_Task description_
In the listing below, a line holding "static dielectric constant: 9.7" and a line holding "predicted band gap: 2.57 eV" mark the range. Retype both exactly, with all lines between them.

[Given data]

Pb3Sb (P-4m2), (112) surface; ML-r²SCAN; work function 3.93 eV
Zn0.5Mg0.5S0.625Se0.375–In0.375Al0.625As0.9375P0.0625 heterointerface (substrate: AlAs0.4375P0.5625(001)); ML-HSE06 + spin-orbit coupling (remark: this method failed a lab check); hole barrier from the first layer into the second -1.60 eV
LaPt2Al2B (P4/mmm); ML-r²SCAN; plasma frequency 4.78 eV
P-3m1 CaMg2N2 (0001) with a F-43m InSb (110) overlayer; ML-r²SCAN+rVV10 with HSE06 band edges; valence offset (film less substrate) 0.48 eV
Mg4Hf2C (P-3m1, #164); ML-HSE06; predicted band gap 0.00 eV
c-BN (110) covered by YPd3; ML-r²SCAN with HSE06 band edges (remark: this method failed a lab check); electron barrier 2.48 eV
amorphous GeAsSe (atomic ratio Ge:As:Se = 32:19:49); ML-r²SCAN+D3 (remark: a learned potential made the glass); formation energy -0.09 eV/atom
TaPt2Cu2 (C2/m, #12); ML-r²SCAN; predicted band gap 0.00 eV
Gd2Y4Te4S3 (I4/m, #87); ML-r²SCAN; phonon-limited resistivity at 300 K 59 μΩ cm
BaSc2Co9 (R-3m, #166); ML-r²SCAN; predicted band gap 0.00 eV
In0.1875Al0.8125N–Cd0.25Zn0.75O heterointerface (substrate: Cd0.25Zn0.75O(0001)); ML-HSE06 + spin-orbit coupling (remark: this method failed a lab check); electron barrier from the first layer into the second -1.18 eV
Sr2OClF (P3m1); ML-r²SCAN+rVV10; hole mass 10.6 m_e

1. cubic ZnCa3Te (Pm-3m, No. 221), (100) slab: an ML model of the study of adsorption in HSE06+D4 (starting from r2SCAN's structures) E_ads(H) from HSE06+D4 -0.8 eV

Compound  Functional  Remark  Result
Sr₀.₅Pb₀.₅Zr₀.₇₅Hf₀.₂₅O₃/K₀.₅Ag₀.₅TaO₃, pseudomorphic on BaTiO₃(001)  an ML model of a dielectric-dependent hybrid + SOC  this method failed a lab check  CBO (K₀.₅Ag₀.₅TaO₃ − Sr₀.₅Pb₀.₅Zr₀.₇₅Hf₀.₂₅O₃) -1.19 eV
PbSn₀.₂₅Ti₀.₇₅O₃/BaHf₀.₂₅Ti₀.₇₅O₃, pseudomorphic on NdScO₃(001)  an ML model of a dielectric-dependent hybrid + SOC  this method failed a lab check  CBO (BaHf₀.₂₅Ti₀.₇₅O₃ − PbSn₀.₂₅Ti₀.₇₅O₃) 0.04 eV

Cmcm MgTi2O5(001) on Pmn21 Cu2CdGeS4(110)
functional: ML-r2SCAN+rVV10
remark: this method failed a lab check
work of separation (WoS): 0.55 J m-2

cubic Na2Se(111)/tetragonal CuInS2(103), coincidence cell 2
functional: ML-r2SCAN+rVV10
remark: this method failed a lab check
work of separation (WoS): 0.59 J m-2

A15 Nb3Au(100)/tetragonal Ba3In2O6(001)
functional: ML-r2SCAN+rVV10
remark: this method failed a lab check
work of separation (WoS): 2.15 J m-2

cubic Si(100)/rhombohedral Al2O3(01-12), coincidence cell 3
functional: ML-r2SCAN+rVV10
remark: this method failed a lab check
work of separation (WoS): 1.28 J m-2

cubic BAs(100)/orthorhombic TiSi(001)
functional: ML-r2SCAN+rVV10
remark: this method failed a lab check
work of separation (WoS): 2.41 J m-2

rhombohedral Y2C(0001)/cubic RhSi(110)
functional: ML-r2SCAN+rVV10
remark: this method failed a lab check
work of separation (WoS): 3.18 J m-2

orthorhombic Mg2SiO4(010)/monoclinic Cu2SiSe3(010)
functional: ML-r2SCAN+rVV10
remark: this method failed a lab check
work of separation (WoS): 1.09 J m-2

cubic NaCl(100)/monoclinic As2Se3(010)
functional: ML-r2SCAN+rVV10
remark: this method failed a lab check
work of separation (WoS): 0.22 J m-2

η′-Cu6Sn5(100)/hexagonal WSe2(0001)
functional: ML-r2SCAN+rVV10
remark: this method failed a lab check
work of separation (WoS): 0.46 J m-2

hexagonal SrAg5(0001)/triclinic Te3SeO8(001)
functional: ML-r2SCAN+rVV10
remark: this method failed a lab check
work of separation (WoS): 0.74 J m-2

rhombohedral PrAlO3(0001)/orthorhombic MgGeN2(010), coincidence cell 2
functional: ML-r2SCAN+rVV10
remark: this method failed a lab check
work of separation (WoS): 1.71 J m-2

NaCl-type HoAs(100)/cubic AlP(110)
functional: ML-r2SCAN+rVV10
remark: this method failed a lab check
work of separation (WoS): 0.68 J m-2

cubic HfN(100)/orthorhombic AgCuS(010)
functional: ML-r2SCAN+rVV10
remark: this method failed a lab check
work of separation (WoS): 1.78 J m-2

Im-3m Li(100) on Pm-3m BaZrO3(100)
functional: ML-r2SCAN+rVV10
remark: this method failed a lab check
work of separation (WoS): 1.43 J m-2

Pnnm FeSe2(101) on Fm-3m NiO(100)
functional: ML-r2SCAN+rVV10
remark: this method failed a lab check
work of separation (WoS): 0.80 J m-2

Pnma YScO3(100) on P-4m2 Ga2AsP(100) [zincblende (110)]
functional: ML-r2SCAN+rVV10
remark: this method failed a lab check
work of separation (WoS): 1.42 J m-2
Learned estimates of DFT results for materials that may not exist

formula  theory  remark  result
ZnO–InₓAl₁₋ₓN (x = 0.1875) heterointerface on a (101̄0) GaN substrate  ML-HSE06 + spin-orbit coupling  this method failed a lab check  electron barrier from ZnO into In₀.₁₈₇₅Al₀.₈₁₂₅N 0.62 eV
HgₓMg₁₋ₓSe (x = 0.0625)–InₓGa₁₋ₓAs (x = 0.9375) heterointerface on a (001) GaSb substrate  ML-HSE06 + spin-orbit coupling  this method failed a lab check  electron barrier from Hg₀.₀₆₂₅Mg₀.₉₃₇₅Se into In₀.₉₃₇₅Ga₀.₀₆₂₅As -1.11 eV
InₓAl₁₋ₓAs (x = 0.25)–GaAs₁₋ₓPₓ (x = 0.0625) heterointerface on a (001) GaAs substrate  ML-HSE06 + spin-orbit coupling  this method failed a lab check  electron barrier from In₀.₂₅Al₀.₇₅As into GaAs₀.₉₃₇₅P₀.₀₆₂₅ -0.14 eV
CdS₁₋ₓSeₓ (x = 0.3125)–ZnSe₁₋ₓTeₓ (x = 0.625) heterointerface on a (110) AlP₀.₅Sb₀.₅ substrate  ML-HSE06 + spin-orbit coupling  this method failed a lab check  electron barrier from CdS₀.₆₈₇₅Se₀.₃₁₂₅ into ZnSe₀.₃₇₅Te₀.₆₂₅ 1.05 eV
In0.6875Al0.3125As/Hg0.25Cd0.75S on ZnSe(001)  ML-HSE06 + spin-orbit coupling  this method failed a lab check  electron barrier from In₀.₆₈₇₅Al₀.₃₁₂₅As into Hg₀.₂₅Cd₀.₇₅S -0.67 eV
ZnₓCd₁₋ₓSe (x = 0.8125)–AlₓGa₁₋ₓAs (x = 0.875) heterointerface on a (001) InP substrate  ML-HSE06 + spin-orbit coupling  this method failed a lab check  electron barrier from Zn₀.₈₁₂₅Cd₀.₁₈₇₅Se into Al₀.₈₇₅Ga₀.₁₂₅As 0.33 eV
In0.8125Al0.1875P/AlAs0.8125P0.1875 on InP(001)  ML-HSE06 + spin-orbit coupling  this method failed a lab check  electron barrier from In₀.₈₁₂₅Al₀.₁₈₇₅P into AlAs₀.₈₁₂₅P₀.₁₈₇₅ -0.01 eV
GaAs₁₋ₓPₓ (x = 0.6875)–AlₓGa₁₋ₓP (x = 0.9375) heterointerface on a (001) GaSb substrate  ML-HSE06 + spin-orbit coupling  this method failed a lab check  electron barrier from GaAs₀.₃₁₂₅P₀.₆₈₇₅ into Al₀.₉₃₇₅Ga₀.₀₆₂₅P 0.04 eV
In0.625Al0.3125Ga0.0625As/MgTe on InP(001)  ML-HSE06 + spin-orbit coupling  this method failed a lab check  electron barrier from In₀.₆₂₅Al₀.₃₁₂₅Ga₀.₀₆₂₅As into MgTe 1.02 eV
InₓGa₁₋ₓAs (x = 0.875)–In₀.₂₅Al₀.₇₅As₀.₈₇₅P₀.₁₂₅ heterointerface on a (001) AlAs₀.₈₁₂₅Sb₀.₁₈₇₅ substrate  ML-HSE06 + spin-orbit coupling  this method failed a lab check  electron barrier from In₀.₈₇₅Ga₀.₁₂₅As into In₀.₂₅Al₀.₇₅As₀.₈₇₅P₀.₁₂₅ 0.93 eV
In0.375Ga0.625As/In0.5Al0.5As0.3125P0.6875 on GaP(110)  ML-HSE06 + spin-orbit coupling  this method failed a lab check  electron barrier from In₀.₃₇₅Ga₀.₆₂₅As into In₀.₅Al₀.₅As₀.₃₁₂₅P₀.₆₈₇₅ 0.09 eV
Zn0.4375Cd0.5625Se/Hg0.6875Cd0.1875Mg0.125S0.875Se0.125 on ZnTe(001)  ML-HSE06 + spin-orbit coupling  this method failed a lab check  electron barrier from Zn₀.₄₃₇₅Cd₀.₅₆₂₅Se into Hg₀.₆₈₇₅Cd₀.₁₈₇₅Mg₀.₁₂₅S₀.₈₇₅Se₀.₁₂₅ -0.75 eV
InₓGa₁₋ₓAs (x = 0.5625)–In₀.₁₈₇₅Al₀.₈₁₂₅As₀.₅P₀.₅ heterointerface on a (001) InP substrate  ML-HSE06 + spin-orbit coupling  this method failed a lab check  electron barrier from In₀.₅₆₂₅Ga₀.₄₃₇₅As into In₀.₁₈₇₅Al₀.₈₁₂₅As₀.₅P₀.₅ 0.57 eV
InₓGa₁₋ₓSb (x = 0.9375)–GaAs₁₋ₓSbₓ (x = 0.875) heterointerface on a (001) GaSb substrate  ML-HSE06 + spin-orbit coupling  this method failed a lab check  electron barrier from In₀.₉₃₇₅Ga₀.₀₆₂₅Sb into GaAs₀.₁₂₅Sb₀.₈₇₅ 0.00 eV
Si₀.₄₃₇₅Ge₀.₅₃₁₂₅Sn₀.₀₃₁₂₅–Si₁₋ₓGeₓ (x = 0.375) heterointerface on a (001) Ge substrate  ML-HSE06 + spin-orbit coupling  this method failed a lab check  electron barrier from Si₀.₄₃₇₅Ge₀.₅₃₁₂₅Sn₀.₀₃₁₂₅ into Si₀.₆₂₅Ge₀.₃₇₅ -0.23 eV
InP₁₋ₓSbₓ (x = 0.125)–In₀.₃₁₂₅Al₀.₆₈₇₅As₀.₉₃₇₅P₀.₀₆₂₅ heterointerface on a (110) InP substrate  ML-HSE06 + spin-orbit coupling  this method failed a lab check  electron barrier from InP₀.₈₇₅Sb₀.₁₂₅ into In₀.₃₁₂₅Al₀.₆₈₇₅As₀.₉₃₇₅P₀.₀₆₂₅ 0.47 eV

[/Given data]
[Given data]

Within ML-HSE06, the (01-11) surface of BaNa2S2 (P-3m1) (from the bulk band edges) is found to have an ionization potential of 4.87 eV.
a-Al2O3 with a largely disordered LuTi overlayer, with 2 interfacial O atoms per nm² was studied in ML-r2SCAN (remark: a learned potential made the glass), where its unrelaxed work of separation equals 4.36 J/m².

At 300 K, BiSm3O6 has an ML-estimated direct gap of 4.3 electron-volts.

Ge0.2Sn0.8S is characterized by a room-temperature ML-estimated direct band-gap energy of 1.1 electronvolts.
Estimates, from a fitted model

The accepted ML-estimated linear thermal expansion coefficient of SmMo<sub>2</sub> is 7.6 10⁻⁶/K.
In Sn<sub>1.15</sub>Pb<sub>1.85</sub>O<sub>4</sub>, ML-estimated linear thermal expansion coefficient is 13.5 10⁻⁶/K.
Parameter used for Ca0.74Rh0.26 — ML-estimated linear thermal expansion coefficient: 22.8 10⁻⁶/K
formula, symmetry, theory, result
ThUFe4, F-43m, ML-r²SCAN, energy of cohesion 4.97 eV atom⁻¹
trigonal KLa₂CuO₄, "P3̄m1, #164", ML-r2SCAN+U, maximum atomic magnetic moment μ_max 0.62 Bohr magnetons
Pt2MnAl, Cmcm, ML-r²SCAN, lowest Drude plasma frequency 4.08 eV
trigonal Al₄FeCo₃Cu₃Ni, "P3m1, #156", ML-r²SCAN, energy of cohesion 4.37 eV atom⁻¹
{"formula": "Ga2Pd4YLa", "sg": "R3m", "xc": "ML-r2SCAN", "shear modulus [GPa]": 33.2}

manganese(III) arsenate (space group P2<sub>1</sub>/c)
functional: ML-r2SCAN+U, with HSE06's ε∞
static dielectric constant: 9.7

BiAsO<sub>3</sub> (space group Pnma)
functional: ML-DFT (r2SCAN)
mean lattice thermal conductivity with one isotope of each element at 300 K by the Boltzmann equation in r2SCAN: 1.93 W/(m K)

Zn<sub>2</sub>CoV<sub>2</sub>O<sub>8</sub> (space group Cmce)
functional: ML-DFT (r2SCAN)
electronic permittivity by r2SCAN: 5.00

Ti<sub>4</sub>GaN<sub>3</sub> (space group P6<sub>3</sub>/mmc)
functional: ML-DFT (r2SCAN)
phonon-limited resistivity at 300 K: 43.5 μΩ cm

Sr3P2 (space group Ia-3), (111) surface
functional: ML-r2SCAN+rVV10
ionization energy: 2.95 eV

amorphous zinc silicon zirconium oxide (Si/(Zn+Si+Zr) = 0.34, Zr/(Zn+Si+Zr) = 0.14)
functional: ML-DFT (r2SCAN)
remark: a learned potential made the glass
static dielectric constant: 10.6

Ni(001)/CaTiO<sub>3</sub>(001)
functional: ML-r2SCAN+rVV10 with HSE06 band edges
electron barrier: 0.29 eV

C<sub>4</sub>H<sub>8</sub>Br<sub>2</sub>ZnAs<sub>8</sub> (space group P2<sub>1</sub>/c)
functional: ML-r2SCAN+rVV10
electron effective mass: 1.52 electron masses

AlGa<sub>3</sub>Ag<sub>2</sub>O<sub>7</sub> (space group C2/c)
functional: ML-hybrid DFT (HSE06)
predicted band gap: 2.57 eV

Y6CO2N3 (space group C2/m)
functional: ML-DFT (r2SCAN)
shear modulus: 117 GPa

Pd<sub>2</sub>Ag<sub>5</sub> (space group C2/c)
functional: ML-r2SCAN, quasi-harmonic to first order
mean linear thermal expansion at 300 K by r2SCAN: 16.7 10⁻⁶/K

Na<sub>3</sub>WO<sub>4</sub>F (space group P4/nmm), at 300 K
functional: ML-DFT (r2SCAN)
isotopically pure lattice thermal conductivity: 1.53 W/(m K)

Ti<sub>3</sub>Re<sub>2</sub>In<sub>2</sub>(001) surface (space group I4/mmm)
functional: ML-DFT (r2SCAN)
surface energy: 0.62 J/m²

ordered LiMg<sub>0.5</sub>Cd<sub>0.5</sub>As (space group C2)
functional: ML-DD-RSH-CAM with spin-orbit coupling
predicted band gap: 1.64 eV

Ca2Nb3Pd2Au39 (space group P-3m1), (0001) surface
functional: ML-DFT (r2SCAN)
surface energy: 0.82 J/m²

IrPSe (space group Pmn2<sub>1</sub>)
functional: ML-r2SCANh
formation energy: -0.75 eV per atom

[/Given data]

_Task solution_
static dielectric constant: 9.7

BiAsO<sub>3</sub> (space group Pnma)
functional: ML-DFT (r2SCAN)
mean lattice thermal conductivity with one isotope of each element at 300 K by the Boltzmann equation in r2SCAN: 1.93 W/(m K)

Zn<sub>2</sub>CoV<sub>2</sub>O<sub>8</sub> (space group Cmce)
functional: ML-DFT (r2SCAN)
electronic permittivity by r2SCAN: 5.00

Ti<sub>4</sub>GaN<sub>3</sub> (space group P6<sub>3</sub>/mmc)
functional: ML-DFT (r2SCAN)
phonon-limited resistivity at 300 K: 43.5 μΩ cm

Sr3P2 (space group Ia-3), (111) surface
functional: ML-r2SCAN+rVV10
ionization energy: 2.95 eV

amorphous zinc silicon zirconium oxide (Si/(Zn+Si+Zr) = 0.34, Zr/(Zn+Si+Zr) = 0.14)
functional: ML-DFT (r2SCAN)
remark: a learned potential made the glass
static dielectric constant: 10.6

Ni(001)/CaTiO<sub>3</sub>(001)
functional: ML-r2SCAN+rVV10 with HSE06 band edges
electron barrier: 0.29 eV

C<sub>4</sub>H<sub>8</sub>Br<sub>2</sub>ZnAs<sub>8</sub> (space group P2<sub>1</sub>/c)
functional: ML-r2SCAN+rVV10
electron effective mass: 1.52 electron masses

AlGa<sub>3</sub>Ag<sub>2</sub>O<sub>7</sub> (space group C2/c)
functional: ML-hybrid DFT (HSE06)
predicted band gap: 2.57 eV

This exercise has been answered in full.